◆ About this task
In the data below, find the line that contains "pristine Pt(111); -;" and the line that contains "glassy ZrO2; -;". Copy both, plus every line between them, exactly.

◆ Records for this task
● ● ● ● ● ● ●
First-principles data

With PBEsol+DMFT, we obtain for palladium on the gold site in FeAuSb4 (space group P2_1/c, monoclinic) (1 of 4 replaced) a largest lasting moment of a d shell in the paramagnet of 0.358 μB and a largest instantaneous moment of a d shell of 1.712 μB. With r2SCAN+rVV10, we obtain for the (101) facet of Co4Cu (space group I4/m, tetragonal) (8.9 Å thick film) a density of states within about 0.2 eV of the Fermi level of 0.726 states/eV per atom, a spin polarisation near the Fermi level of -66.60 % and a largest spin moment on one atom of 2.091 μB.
● ● ● ● ● ● ●
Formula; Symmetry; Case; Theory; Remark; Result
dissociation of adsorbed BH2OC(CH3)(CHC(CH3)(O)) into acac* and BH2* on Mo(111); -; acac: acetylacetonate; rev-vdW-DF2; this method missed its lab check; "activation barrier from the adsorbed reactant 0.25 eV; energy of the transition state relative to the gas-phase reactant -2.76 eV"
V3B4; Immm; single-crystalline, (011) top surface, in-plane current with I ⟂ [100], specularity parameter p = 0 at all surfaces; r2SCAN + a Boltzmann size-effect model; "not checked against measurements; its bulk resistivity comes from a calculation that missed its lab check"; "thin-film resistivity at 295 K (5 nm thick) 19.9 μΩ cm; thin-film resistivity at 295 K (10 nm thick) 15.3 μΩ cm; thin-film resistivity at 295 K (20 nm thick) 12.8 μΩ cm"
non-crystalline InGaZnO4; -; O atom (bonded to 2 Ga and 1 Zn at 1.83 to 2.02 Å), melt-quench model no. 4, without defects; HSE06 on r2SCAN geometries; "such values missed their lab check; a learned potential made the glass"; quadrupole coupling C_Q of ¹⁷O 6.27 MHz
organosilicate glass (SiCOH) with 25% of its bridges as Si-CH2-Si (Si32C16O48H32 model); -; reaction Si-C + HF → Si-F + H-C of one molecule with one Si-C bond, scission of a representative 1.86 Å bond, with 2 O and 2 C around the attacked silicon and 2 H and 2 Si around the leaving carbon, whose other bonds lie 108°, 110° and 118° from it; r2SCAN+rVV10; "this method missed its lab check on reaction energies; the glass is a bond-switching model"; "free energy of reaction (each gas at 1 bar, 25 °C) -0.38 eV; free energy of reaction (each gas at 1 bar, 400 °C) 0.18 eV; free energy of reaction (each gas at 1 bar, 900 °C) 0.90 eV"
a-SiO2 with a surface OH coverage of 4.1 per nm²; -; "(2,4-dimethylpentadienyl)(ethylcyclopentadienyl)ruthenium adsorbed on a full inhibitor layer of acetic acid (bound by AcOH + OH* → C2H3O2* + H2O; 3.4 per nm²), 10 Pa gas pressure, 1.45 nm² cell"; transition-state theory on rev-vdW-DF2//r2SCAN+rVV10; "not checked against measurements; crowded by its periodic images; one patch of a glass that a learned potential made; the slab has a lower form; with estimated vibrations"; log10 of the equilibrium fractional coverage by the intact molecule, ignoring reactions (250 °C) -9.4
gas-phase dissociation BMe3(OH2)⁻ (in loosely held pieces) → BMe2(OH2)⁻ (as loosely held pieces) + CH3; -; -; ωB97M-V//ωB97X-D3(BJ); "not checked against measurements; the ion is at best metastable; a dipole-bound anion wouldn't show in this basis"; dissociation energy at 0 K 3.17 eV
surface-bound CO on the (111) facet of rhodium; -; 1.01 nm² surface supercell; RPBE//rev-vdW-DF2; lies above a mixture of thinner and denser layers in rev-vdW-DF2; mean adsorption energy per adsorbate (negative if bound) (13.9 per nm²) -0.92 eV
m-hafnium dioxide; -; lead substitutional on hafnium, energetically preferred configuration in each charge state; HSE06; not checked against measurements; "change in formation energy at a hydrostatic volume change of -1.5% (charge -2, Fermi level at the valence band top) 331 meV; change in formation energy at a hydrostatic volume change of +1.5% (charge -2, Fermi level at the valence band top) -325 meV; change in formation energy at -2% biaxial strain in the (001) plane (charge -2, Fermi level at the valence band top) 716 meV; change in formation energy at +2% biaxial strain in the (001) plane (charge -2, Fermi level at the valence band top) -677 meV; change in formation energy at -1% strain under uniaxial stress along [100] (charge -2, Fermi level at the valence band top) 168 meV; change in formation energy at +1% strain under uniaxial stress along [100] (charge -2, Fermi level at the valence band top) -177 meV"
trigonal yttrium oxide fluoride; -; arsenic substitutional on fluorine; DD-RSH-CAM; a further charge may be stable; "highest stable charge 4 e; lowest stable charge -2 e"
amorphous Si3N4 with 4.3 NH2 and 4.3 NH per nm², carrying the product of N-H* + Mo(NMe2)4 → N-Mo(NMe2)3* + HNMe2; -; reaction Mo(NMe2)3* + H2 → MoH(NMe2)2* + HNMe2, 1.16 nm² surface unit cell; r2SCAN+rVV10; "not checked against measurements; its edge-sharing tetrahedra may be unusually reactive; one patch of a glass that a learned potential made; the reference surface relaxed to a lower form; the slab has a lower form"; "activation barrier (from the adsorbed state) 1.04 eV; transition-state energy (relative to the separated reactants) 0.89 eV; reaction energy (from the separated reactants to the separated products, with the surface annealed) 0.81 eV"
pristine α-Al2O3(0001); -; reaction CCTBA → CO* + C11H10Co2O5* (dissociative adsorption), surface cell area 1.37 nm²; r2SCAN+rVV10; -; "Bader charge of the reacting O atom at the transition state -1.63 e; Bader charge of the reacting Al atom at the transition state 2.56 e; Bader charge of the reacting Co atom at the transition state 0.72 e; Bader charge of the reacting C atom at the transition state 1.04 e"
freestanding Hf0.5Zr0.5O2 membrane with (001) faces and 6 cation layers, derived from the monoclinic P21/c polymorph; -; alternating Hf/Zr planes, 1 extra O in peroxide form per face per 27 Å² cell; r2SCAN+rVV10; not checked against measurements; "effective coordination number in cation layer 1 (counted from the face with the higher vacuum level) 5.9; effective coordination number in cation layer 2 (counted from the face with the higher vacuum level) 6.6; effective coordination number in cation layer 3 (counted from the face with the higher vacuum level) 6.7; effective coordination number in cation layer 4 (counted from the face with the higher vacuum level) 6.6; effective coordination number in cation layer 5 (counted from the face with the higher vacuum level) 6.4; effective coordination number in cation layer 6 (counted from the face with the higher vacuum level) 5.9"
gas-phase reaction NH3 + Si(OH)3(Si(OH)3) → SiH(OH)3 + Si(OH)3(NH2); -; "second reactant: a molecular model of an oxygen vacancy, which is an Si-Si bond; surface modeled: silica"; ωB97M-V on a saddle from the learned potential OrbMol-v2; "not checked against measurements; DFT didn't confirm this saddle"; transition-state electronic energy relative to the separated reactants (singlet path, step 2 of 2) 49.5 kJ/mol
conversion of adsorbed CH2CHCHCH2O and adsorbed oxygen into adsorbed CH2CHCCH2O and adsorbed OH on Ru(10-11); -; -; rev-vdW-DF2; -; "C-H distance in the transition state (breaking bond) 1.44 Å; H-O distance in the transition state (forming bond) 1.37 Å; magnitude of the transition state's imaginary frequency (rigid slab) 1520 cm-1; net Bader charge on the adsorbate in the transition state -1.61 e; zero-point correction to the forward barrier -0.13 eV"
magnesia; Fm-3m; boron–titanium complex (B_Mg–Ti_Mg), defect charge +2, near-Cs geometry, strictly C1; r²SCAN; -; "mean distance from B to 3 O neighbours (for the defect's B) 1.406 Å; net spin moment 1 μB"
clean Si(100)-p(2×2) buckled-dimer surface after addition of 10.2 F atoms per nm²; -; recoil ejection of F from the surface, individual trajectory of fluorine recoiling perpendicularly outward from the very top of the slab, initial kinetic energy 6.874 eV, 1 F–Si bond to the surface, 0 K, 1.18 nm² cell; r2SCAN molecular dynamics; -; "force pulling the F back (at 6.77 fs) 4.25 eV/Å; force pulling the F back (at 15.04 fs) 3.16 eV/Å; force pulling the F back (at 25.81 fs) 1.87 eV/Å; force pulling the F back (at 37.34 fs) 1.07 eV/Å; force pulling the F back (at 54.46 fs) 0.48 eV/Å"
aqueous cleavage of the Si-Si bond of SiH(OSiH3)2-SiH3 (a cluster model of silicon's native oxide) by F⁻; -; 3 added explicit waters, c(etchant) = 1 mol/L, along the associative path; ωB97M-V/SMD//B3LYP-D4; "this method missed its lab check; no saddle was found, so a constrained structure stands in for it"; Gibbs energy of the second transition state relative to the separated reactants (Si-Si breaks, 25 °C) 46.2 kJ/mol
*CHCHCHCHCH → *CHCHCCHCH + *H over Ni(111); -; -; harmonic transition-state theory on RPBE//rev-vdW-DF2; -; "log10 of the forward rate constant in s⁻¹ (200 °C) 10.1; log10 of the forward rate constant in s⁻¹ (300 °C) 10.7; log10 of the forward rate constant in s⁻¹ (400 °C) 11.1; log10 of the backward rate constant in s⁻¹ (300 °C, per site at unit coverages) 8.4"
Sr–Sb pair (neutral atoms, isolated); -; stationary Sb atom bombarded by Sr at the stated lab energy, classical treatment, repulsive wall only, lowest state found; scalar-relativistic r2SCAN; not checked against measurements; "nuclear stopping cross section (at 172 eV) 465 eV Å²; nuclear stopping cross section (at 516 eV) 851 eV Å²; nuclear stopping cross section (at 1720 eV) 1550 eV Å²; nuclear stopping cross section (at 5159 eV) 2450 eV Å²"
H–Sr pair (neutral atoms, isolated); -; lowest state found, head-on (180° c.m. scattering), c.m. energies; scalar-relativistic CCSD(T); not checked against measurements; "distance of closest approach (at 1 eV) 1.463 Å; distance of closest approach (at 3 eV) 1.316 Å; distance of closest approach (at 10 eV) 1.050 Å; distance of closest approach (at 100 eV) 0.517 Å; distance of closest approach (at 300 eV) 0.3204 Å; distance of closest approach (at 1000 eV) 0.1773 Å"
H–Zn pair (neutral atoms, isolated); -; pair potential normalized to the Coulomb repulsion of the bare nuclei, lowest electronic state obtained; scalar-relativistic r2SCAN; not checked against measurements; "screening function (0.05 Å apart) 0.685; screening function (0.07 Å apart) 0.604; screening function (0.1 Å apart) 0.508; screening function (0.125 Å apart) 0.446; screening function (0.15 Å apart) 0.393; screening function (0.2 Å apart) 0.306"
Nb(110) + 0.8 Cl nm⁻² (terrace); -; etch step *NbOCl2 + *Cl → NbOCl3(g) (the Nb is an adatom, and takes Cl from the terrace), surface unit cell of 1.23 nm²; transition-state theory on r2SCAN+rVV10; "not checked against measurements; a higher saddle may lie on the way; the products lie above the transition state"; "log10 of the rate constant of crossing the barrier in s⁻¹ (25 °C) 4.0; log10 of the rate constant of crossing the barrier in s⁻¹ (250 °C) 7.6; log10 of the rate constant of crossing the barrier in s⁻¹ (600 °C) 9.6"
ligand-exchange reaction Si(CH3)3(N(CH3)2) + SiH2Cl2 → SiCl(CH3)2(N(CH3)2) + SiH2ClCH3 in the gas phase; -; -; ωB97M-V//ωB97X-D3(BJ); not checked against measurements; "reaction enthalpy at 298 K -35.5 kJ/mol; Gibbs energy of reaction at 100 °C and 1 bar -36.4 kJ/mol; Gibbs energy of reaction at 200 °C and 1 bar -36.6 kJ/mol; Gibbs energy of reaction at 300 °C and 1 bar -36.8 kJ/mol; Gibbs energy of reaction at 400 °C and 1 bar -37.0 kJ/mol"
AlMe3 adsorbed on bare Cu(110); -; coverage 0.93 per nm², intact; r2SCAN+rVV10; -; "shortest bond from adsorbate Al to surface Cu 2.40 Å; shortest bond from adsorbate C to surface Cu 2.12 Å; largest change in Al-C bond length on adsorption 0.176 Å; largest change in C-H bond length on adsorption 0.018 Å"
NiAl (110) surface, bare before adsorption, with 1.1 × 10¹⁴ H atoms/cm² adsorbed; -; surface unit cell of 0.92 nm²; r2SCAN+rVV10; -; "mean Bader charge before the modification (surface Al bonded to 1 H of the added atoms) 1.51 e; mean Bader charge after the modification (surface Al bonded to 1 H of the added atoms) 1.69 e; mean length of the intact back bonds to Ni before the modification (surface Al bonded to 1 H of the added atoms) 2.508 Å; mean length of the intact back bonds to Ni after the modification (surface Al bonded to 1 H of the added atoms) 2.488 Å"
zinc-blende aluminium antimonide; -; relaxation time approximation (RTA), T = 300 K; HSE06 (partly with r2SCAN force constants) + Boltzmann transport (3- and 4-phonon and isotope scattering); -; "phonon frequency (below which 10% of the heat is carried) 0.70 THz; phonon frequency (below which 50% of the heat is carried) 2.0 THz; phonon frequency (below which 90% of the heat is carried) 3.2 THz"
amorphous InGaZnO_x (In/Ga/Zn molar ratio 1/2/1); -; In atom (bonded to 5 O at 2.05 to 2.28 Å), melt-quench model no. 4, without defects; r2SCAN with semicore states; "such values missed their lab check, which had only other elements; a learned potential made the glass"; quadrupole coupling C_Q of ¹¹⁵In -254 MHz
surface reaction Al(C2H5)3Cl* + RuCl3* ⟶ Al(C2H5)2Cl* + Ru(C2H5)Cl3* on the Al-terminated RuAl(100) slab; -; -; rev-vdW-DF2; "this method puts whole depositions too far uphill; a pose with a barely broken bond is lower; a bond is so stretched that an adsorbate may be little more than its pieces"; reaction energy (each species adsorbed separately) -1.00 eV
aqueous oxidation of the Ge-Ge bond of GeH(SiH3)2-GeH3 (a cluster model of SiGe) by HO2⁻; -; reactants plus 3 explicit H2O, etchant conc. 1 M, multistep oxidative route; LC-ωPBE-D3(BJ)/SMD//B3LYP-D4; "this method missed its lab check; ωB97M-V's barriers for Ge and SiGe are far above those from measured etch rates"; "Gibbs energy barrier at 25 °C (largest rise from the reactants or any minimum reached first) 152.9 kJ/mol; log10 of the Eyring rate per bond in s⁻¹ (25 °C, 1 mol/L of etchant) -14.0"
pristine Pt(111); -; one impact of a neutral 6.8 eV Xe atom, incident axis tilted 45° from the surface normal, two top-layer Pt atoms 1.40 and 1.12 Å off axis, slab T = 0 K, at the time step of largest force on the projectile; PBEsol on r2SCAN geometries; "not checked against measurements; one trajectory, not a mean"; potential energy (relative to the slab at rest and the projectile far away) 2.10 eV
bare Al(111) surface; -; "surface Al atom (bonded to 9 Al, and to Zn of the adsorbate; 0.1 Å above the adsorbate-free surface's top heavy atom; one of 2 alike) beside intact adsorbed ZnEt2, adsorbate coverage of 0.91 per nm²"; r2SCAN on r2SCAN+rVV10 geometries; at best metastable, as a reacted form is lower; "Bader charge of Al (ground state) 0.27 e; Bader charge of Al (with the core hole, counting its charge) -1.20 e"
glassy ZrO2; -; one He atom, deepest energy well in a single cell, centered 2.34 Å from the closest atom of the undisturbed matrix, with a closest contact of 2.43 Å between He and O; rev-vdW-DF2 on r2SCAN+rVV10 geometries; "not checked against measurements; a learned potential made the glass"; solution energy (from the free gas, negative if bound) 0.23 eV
● ● ● ● ● ● ●
◆ Finished exercise
pristine Pt(111); -; one impact of a neutral 6.8 eV Xe atom, incident axis tilted 45° from the surface normal, two top-layer Pt atoms 1.40 and 1.12 Å off axis, slab T = 0 K, at the time step of largest force on the projectile; PBEsol on r2SCAN geometries; "not checked against measurements; one trajectory, not a mean"; potential energy (relative to the slab at rest and the projectile far away) 2.10 eV
bare Al(111) surface; -; "surface Al atom (bonded to 9 Al, and to Zn of the adsorbate; 0.1 Å above the adsorbate-free surface's top heavy atom; one of 2 alike) beside intact adsorbed ZnEt2, adsorbate coverage of 0.91 per nm²"; r2SCAN on r2SCAN+rVV10 geometries; at best metastable, as a reacted form is lower; "Bader charge of Al (ground state) 0.27 e; Bader charge of Al (with the core hole, counting its charge) -1.20 e"
glassy ZrO2; -; one He atom, deepest energy well in a single cell, centered 2.34 Å from the closest atom of the undisturbed matrix, with a closest contact of 2.43 Å between He and O; rev-vdW-DF2 on r2SCAN+rVV10 geometries; "not checked against measurements; a learned potential made the glass"; solution energy (from the free gas, negative if bound) 0.23 eV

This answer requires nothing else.